#### What this task involves
Transcribe word for word the lines below from the line with "O 4.553 3.548 10.117" through the line with "O 5.895 10.498 12.623", ends included.

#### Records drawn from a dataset
· · · ·
Hf 4.739 9.142 19.105
O 8.985 0.331 19.319
O 5.506 7.233 19.392
O 1.019 0.255 19.519
O 0.732 3.802 19.542
O 0.637 7.361 19.497
O 6.134 0.159 19.634
O 6.051 3.814 19.638
O 4.84 2.03 21.229
O 10.094 2.029 21.205
O 4.839 5.529 21.227
O 10.093 5.528 21.204
O 4.839 9.029 21.228
O 10.093 9.028 21.205
O 2.122 2.022 21.414
O 7.367 2.031 21.412
O 2.121 5.524 21.411
O 7.366 5.529 21.413
O 2.122 9.025 21.414
O 7.364 9.03 21.415
Hf 1.008 0.274 21.692
Hf 6.252 0.28 21.71
Hf 1.008 3.773 21.69
Hf 6.252 3.779 21.71
Hf 1.007 7.274 21.69
Hf 6.252 7.278 21.71
Hf 3.587 2.023 22.812
Hf 8.844 2.028 22.792
Hf 3.586 5.523 22.809
Hf 8.844 5.527 22.792
Hf 3.588 9.023 22.811
Hf 8.843 9.028 22.792
O 2.439 0.273 23.233
O 4.883 0.277 23.184
O 7.696 0.281 23.227
O 10.135 0.278 23.16
O 2.44 3.773 23.227
O 4.883 3.777 23.186
O 7.698 3.78 23.228
O 10.138 3.775 23.16
O 2.439 7.273 23.228
O 4.883 7.275 23.185
O 7.697 7.278 23.227
O 10.137 7.279 23.159

A slab (B4Ga4Hf24O108Si24), relaxed in r2SCAN:
164
Lattice="10.5 0 0 0 10.5 0 0 0 28" pbc="T T F"
O 4.008 6.889 5.008
O 0.987 2.714 5.146
O 1.86 5.415 5.134
O 1.375 8.033 5.192
O 0.278 0.039 5.338
O 5.607 4.732 5.378
O 6.736 7.254 5.393
O 9.162 8.438 5.546
Si 2.464 6.873 5.605
O 5.872 1.86 5.729
Si 5.41 6.345 5.702
Si 0.933 4.253 5.767
Si 0.179 8.973 5.845
O 9.908 4.815 5.873
Si 1.073 1.298 5.998
O 6.916 9.828 5.991
O 2.594 0.757 6.219
Si 6.163 3.413 6.195
O 7.766 3.491 6.214
Si 7.649 8.38 6.184
Si 6.219 0.589 6.726
Si 8.824 4.387 7.014
O 2.664 7.051 7.225
O 1.383 4.031 7.297
O 5.21 6.527 7.301
O 4.829 0.07 7.422
O 0.377 8.959 7.443
O 0.527 1.597 7.527
Si 3.307 0.58 7.674
O 5.564 3.476 7.696
O 8.032 5.595 7.693
O 7.292 1.156 7.838
O 7.77 8.082 7.794
Si 3.836 6.4 8.152
O 3.392 2.081 8.296
Si 0.557 3.048 8.276
O 9.531 3.603 8.254
O 3.46 4.846 8.274
Si 1.563 8.742 8.468
Si 4.21 3.451 8.56
O 2.446 10.055 8.636
Si 7.942 6.798 8.768
Si 7.569 0.967 9.432
O 4.14 7.326 9.431
O 1.356 7.612 9.507
O 9.175 1.051 9.61
O 9.302 6.94 9.619
O 6.664 6.54 9.692
O 0.779 2.668 9.837
O 6.886 10.108 10
O 4.553 3.548 10.117
O 6.916 2.129 10.323
Si 5.368 7.039 10.54
Si 0.071 7.33 10.553
Si 10.046 1.944 10.691
O 10.393 8.77 11.181
O 9.082 3.078 11.335
O 4.715 5.878 11.419
O 0.501 6.077 11.405
O 5.87 8.261 11.427
Si 4.975 4.269 11.527
Si 6.731 9.633 11.575
Si 7.495 2.896 11.654
O 6.606 4.233 11.696
O 10.473 0.814 11.764
O 8.248 9.636 12.14
Si 9.853 9.863 12.284
O 1.083 4.054 12.428
B 1.18 5.397 12.408
O 5.895 10.498 12.623
O 4.133 3.62 12.681
O 2.254 8.418 12.892
O 7.312 2.081 13.014
O 1.856 6.06 13.392
B 2.029 7.383 13.723
Si 6.376 1.008 13.839
O 10.348 9.605 13.758
Ga 1.249 3.268 14.028
Ga 1.606 9.578 14.261
O 10.311 2.356 14.437
O 5.031 1.576 14.472
Ga 4.358 3.219 14.464
O 5.171 7.765 14.944
O 7.269 0.376 15.009
O 2.249 0.524 15.053
O 2.628 3.751 15.055
O 5.617 4.394 15.112
O 1.862 7.767 15.058
O 8.54 3.689 15.345
B 9.36 2.615 15.369
Ga 5.055 6.039 15.462
B 5.038 8.658 15.952
O 9.238 1.762 16.485
O 3.857 9.057 16.535
O 3.654 5.886 16.703
O 6.138 9.067 16.751
O 3.73 2.39 16.904
Hf 7.498 4.268 16.932
O 8.779 6.009 16.903
O 8.776 9.253 16.948
Hf 7.658 0.537 16.977
Hf 2.344 0.741 17.017
O 1.176 2.416 17.002
O 1.135 5.771 16.976
O 6.277 6.06 16.952
O 6.607 2.366 17.077
Hf 2.243 7.548 17.125
O 1.244 9.376 17.073
Hf 2.4 4.069 17.199
Hf 7.735 7.613 17.442
O 9.035 3.948 18.287
Hf 5.069 2.322 18.395
Hf 10.216 2.263 18.421
Hf 10.206 5.775 18.417
O 3.807 0.489 18.497
Hf 4.906 5.85 18.534
Hf 4.908 9.336 18.513
Hf 10.235 9.391 18.456
O 3.758 7.594 18.629
O 9.037 0.608 18.65
O 3.796 4.15 18.671
O 6.334 0.445 18.77
O 6.312 4.195 18.839
O 1.071 7.539 18.849
O 1.084 0.627 18.876
O 1.051 4.089 18.908
O 9.1 7.589 18.864
O 6.336 7.628 18.958
O 5.184 2.331 20.566
O 10.435 2.335 20.555
O 5.184 5.831 20.566
O 10.438 5.837 20.552
O 5.181 9.338 20.566
O 10.435 9.345 20.552
O 2.466 2.336 20.757
O 7.713 2.333 20.76
O 2.467 5.833 20.754
O 7.713 5.836 20.752
O 2.464 9.337 20.759
O 7.71 9.336 20.753
Hf 1.35 0.587 21.04
Hf 6.596 0.584 21.049
Hf 1.352 4.083 21.037
Hf 6.599 4.084 21.046
Hf 1.354 7.585 21.035
Hf 6.598 7.585 21.047
Hf 9.19 2.333 22.142
Hf 3.935 5.83 22.15
Hf 9.189 5.836 22.137
Hf 9.188 9.336 22.138
Hf 3.936 2.332 22.152
Hf 3.934 9.334 22.153
O 5.232 0.583 22.527
O 10.484 0.587 22.515
O 5.233 4.08 22.522
O 10.483 4.086 22.508
O 5.233 7.583 22.522
O 10.485 7.588 22.505
O 2.788 0.586 22.573
O 8.042 0.583 22.571
O 2.788 4.085 22.573
O 8.043 4.088 22.568
O 2.791 7.582 22.568
O 8.044 7.586 22.566

A slab (B4Ga4Hf24O108Si24), relaxed in r2SCAN:
164
Lattice="10.5 0 0 0 10.5 0 0 0 29" pbc="T T F"
O 7.545 0.778 5.408
O 10.329 0.141 5.524
O 1.851 8.677 5.636
O 4.796 1.503 5.752
O 2.276 0.732 5.902
O 6.737 3.185 5.92
O 2.401 5.958 5.854
Si 8.825 0.057 6.137
O 4.416 7.71 6.138
O 8.548 8.969 6.132
Si 6.364 1.635 6.165
Si 1.202 10.078 6.23
O 6.147 5.694 6.332
Si 2.773 7.508 6.29
O 2.776 3.269 6.412
Si 3.366 1.736 6.519
Si 2.027 4.667 6.822
O 0.393 4.509 6.868
Si 6.69 4.343 7.033
O 9.346 6.672 7.073
Si 5.548 6.995 7.094
Si 8.456 7.984 7.398
O 8.212 4.478 7.576
O 6.854 7.806 7.606
O 8.913 0.657 7.669
O 6.475 1.238 7.748
Si 9.656 5.201 7.684
O 0.888 9.844 7.82
O 2.497 7.604 7.889
O 3.584 1.217 8.035
O 5.593 3.934 8.175
O 2.55 5.073 8.31
O 4.798 6.534 8.454
Si 7.773 1.135 8.731
O 9.142 8.653 8.702
Si 3.217 6.475 8.8
Si 0.05 9.358 9.122
O 10.115 5.268 9.231
O 8.412 2.449 9.422
Si 3.843 1.204 9.63
Si 5.428 3.912 9.807
O 0.79 8.151 9.905
O 7.424 0.162 9.979
O 4.824 2.428 10.093
O 4.402 10.275 10.199
O 3.021 6.881 10.344
O 10.344 10.484 10.265
O 2.404 1.443 10.358
O 6.862 4.166 10.5
O 4.607 5.047 10.6
Si 8.051 3.156 10.84
Si 9.906 5.411 10.822
O 9.175 6.873 11.094
O 5.207 7.848 11.222
Si 4.261 6.489 11.315
Si 0.211 7.512 11.276
O 9.264 4.056 11.418
O 0.809 5.991 11.483
Si 4.859 9.419 11.515
Si 7.468 0.407 11.601
Si 2.058 1.777 11.889
O 7.532 2.016 11.86
Si 10.345 10.234 11.886
O 1.585 3.33 12.046
O 6.16 10.153 12.175
O 0.305 8.73 12.335
O 8.801 10.353 12.331
O 0.887 0.822 12.479
O 3.654 9.435 12.64
O 3.43 1.64 12.77
O 3.951 6.187 12.852
B 1.889 4.029 13.17
B 3.924 2.536 13.668
O 3.085 3.674 13.908
O 1.16 4.871 13.893
Si 3.672 9.19 14.24
O 5.077 2.418 14.324
Ga 4.74 6.367 14.465
O 5.008 8.204 14.52
O 2.291 8.417 14.705
O 5.773 5.172 15.251
O 4.118 10.347 15.266
O 7.521 0.025 15.389
B 2.069 7.264 15.381
Ga 5.221 3.555 15.747
Hf 1.978 4.498 15.703
O 3.192 6.444 15.715
O 0.882 6.75 15.841
O 9.779 0.778 16.027
Hf 5.912 9.461 15.98
B 8.547 0.27 16.237
O 0.576 3.412 16.317
O 7.032 7.858 16.344
O 3.4 3.164 16.41
Ga 10.238 2.105 17.202
O 5.724 2.988 17.474
O 4.715 8.514 17.496
O 8.19 0.05 17.608
O 5.51 0.43 17.658
O 2.056 0.604 17.713
Hf 3.743 1.597 17.687
O 1.994 5.345 17.747
O 8.883 5.434 17.666
O 8.547 2.639 17.778
Hf 0.162 6.562 17.776
Hf 7.308 6.802 17.921
O 5.373 5.876 17.964
Hf 3.566 6.942 18.205
O 1.621 7.977 18.198
Ga 7.023 1.652 18.28
O 9.283 7.917 18.272
O 0.243 2.953 18.994
O 3.562 3.022 19.127
Hf 8.794 4.067 19.223
Hf 5.402 4.264 19.232
Hf 1.949 9.72 19.183
Hf 1.834 4.112 19.35
O 6.953 8.29 19.274
Hf 5.278 9.483 19.265
Hf 8.701 9.54 19.262
O 6.994 3.024 19.649
O 3.694 0.37 19.665
O 0.166 5.533 19.665
O 7.194 5.493 19.705
O 3.638 8.287 19.696
O 0.069 10.36 19.654
O 7.049 0.321 19.773
O 3.582 5.525 19.765
O 1.854 4.368 21.385
O 5.355 4.367 21.382
O 8.858 4.369 21.38
O 1.847 9.619 21.378
O 5.356 9.617 21.378
O 8.866 9.619 21.378
O 1.854 1.646 21.572
O 5.356 1.643 21.573
O 8.857 1.646 21.569
O 1.853 6.893 21.574
O 5.354 6.892 21.574
O 8.855 6.895 21.569
Hf 0.105 0.527 21.863
Hf 3.603 0.532 21.861
Hf 7.108 0.53 21.859
Hf 0.103 5.777 21.865
Hf 3.602 5.778 21.867
Hf 7.105 5.779 21.864
Hf 1.854 3.112 22.967
Hf 5.356 3.114 22.964
Hf 8.857 3.113 22.963
Hf 1.852 8.366 22.962
Hf 5.355 8.365 22.961
Hf 8.857 8.365 22.96
O 0.101 4.405 23.339
O 3.605 4.407 23.34
O 7.107 4.407 23.335
O 0.106 9.656 23.34
O 3.601 9.658 23.329
O 7.108 9.657 23.329
O 0.105 1.962 23.39
O 3.605 1.966 23.388
O 7.106 1.965 23.387
O 0.102 7.213 23.39
O 3.603 7.218 23.389
O 7.105 7.217 23.388

A slab (B4Ga4Hf24O108Si24), relaxed in r2SCAN:
164
Lattice="10.5 0 0 0 10.5 0 0 0 29" pbc="T T F"
O 3.939 5.173 5.44
O 6.318 6.711 5.417
O 8.316 8.392 5.596
O 9.181 1.003 5.737
O 1.421 1.264 5.671
O 1.202 4.577 5.735
O 3.978 0.631 5.872
O 8.992 4.563 5.934
O 10.44 6.802 5.943
O 5.67 9.144 5.904
O 0.269 9.429 5.872
O 6.534 1.057 6.096
Si 5.37 5.598 6.109
Si 6.825 8.054 6.178
Si 0.126 0.5 6.255
O 6.305 4.277 6.265
Si 2.709 4.539 6.328
Si 9.786 8.22 6.302
Si 10.389 5.257 6.416
Si 5.329 0.082 6.546
Si 2.78 1.459 6.54
O 3.137 3.019 6.625
Si 7.97 1.132 6.819
Si 7.769 4.099 6.923
O 8.038 2.604 7.454
O 4.993 6.322 7.509
O 2.613 5.385 7.712
O 7.034 8.044 7.807
O 0.086 0.824 7.867
O 9.595 8.329 7.917
O 8.042 10.459 7.93
O 2.591 0.856 8.041
O 10.423 5.112 8.051
O 5.168 0.045 8.169
O 7.86 4.992 8.273
Si 8.206 8.943 8.496
Si 3.793 6.082 8.553
Si 1.27 0.757 8.968
Si 9.235 4.966 9.143
O 3.291 7.43 9.287
O 4.361 5.071 9.689
Si 5.066 0.239 9.772
O 1.228 9.874 9.795
O 9.396 3.614 10.021
O 1.234 1.875 10.144
O 8.111 8.861 10.074
O 9.146 6.174 10.216
O 6.577 0.595 10.285
O 4.154 1.452 10.311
· · · ·
#### Solved exercise
O 4.553 3.548 10.117
O 6.916 2.129 10.323
Si 5.368 7.039 10.54
Si 0.071 7.33 10.553
Si 10.046 1.944 10.691
O 10.393 8.77 11.181
O 9.082 3.078 11.335
O 4.715 5.878 11.419
O 0.501 6.077 11.405
O 5.87 8.261 11.427
Si 4.975 4.269 11.527
Si 6.731 9.633 11.575
Si 7.495 2.896 11.654
O 6.606 4.233 11.696
O 10.473 0.814 11.764
O 8.248 9.636 12.14
Si 9.853 9.863 12.284
O 1.083 4.054 12.428
B 1.18 5.397 12.408
O 5.895 10.498 12.623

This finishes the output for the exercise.